About this exercise
From the entries below, return only the lines starting at the one that contains "tetragonal MoSi2 (space" and ending at the one that contains "orthorhombic NiSi (space", exactly as they stand.

++++ Given data ++++

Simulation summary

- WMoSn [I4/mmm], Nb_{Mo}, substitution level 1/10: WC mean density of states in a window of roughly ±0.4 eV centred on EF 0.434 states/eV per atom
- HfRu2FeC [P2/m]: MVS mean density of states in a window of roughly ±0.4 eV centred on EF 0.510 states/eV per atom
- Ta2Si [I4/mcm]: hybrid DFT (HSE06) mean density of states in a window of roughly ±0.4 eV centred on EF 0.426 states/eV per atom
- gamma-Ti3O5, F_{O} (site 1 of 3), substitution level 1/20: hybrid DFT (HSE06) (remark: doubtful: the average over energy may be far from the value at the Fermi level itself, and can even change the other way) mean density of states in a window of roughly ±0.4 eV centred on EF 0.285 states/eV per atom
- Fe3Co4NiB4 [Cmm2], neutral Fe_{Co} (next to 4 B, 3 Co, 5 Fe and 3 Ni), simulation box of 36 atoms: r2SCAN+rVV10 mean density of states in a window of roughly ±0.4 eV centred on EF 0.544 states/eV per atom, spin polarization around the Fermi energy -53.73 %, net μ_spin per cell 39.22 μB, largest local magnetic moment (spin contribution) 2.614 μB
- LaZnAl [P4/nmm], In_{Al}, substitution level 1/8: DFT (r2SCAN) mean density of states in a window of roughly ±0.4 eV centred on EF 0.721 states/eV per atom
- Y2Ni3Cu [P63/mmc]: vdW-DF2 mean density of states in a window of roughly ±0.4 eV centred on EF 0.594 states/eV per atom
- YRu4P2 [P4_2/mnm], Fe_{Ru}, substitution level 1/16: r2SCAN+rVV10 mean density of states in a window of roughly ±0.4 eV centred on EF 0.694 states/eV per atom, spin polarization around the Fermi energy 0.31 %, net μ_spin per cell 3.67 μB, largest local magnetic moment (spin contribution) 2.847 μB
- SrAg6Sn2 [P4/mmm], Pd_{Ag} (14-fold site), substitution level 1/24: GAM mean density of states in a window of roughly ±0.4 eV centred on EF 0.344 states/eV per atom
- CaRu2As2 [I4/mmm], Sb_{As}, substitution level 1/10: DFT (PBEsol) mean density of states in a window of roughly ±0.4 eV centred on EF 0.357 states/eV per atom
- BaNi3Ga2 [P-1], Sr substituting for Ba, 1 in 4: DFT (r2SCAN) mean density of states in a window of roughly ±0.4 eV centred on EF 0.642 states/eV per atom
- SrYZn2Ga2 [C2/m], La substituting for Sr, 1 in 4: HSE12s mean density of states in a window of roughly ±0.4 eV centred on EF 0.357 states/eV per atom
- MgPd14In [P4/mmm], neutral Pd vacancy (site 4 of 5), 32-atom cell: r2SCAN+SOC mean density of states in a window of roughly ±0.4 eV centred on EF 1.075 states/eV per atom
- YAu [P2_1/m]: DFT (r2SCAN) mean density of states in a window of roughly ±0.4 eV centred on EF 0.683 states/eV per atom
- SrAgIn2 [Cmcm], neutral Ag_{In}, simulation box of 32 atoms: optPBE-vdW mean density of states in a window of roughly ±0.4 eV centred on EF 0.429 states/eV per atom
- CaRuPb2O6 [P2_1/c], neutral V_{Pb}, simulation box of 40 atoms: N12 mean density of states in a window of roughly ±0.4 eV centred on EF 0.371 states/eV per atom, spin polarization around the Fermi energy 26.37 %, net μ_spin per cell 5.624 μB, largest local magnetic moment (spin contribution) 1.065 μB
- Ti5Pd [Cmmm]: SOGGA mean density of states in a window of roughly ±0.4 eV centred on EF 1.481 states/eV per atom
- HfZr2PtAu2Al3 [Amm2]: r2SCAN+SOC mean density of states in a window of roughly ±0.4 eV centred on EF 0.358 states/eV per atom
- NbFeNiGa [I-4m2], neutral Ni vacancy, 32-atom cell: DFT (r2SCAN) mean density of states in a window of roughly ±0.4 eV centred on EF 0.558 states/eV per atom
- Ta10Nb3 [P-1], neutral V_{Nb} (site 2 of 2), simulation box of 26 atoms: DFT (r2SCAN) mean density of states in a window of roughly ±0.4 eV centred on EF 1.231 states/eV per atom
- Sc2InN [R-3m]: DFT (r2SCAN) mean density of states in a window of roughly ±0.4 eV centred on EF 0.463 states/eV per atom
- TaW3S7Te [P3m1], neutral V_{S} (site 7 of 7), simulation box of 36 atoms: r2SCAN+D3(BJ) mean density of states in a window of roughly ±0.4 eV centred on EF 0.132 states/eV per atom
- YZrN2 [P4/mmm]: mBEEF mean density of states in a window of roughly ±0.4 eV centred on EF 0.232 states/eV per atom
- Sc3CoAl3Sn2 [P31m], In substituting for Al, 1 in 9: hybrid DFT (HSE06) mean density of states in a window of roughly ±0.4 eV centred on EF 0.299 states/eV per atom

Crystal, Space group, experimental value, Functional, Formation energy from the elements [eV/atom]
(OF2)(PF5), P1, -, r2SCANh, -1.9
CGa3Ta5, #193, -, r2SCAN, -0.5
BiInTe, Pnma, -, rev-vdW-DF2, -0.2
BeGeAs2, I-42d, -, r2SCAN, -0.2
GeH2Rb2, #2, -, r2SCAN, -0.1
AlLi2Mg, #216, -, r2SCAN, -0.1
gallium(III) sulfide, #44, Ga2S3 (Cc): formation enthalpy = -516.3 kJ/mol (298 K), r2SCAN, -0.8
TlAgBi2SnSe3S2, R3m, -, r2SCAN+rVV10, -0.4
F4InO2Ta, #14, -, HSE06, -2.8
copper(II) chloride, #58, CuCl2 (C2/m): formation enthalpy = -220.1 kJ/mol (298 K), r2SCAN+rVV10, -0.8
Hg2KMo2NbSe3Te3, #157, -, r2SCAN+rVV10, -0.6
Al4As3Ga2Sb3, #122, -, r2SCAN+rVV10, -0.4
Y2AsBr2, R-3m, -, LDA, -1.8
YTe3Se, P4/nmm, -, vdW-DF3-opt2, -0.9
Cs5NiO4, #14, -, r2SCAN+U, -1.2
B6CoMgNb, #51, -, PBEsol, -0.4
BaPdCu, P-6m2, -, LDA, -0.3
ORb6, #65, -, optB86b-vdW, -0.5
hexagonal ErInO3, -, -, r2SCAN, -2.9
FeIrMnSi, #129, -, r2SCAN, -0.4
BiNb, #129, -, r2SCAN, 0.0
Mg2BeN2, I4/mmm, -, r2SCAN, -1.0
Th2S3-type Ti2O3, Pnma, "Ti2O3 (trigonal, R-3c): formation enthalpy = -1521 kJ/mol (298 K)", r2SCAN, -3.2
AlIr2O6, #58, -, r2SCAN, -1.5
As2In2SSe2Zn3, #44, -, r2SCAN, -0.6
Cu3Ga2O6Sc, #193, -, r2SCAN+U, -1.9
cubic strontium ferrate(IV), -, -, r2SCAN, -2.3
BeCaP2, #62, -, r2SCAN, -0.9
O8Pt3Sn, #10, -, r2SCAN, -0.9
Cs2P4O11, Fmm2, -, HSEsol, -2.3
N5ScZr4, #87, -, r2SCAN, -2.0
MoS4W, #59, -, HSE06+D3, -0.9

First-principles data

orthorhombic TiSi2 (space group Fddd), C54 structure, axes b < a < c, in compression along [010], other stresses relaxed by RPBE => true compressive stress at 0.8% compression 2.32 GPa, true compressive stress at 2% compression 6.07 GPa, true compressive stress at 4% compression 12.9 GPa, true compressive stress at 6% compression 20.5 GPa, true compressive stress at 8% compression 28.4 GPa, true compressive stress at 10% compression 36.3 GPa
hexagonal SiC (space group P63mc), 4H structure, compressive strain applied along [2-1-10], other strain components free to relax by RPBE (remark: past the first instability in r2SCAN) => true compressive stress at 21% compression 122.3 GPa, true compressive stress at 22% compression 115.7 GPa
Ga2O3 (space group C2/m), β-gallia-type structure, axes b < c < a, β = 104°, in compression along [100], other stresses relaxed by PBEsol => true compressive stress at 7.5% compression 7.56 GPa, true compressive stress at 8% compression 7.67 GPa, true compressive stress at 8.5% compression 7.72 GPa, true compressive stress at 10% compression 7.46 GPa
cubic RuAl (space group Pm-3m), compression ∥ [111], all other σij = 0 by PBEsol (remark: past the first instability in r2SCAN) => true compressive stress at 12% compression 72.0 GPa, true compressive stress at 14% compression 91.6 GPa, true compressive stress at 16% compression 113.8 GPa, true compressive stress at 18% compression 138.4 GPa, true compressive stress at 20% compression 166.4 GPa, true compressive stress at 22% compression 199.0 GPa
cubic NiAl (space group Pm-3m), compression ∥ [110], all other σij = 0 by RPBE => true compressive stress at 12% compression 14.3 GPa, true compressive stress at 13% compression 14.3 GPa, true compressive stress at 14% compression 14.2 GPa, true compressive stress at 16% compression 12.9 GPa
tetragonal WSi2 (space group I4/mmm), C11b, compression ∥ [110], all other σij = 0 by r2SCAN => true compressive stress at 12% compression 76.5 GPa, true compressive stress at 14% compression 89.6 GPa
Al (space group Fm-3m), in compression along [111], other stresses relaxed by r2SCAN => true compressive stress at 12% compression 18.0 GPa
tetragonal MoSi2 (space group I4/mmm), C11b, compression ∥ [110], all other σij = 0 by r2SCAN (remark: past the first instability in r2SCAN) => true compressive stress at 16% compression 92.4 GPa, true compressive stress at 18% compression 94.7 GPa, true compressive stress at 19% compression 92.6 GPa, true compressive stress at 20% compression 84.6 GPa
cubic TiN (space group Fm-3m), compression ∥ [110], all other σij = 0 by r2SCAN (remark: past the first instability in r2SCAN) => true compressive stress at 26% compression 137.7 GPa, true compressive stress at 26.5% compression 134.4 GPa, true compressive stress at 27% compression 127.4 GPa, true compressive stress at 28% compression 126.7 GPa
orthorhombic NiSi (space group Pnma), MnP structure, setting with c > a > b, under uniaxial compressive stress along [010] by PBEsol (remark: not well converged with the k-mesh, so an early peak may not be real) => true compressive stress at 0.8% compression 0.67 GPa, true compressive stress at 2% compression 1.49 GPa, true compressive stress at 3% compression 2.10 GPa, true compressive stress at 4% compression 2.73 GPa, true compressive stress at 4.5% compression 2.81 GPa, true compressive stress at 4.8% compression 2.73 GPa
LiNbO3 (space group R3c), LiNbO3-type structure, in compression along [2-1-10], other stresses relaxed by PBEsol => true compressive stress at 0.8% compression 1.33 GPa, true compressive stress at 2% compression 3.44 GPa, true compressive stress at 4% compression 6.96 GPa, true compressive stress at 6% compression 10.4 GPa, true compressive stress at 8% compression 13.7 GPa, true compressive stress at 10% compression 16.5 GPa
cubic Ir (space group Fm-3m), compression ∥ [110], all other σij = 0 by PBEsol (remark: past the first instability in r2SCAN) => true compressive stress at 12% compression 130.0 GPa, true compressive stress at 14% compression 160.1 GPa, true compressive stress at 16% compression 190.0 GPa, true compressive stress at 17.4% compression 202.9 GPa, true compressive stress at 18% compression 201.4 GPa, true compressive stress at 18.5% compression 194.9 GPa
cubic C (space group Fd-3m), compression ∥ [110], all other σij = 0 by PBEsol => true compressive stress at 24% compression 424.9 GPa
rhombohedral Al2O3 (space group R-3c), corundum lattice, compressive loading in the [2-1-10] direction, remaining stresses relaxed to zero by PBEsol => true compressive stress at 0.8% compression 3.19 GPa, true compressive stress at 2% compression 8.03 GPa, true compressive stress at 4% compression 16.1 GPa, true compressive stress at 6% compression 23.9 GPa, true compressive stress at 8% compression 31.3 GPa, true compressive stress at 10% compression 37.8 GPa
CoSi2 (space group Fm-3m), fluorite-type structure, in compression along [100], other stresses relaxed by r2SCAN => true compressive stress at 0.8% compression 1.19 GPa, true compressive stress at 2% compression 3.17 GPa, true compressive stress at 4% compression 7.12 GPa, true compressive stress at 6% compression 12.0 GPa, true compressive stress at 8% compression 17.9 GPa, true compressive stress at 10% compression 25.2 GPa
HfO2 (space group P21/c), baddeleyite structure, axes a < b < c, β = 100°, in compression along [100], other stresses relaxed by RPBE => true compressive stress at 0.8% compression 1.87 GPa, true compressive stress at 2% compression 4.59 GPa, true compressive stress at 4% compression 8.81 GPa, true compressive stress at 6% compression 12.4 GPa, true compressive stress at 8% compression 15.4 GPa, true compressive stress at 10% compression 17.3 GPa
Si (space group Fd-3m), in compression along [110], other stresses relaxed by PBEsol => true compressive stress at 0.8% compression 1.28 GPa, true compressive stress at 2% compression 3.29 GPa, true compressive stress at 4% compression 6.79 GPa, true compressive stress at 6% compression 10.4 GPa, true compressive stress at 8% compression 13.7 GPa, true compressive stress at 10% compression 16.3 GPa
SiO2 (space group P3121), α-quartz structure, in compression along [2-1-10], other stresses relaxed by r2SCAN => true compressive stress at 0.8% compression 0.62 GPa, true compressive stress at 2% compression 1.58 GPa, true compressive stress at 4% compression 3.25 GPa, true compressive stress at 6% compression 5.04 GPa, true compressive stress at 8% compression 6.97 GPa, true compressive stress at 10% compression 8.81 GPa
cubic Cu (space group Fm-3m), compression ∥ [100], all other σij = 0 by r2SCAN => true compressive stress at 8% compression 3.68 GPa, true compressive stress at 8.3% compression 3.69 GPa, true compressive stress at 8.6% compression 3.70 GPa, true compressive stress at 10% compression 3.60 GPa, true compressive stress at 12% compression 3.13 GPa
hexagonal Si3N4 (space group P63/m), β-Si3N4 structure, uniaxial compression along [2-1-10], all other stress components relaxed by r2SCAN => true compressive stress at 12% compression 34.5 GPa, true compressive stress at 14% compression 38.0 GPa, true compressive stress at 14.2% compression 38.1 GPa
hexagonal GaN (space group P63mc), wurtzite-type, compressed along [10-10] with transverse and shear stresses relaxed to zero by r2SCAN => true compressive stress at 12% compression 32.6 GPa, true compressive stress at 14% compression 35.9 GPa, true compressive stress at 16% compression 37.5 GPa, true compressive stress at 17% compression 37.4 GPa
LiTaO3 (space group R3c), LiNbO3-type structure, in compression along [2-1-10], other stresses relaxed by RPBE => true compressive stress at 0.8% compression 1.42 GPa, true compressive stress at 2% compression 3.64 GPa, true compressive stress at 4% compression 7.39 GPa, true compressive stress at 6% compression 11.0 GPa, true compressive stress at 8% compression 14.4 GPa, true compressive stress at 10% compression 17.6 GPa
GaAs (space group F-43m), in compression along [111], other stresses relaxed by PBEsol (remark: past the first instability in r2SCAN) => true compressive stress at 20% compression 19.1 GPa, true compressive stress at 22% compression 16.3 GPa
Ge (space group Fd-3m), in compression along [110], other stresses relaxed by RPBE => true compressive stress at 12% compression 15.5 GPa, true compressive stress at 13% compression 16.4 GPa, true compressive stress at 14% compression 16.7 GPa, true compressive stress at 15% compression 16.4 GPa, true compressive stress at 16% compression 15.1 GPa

++++

Answer area
tetragonal MoSi2 (space group I4/mmm), C11b, compression ∥ [110], all other σij = 0 by r2SCAN (remark: past the first instability in r2SCAN) => true compressive stress at 16% compression 92.4 GPa, true compressive stress at 18% compression 94.7 GPa, true compressive stress at 19% compression 92.6 GPa, true compressive stress at 20% compression 84.6 GPa
cubic TiN (space group Fm-3m), compression ∥ [110], all other σij = 0 by r2SCAN (remark: past the first instability in r2SCAN) => true compressive stress at 26% compression 137.7 GPa, true compressive stress at 26.5% compression 134.4 GPa, true compressive stress at 27% compression 127.4 GPa, true compressive stress at 28% compression 126.7 GPa
orthorhombic NiSi (space group Pnma), MnP structure, setting with c > a > b, under uniaxial compressive stress along [010] by PBEsol (remark: not well converged with the k-mesh, so an early peak may not be real) => true compressive stress at 0.8% compression 0.67 GPa, true compressive stress at 2% compression 1.49 GPa, true compressive stress at 3% compression 2.10 GPa, true compressive stress at 4% compression 2.73 GPa, true compressive stress at 4.5% compression 2.81 GPa, true compressive stress at 4.8% compression 2.73 GPa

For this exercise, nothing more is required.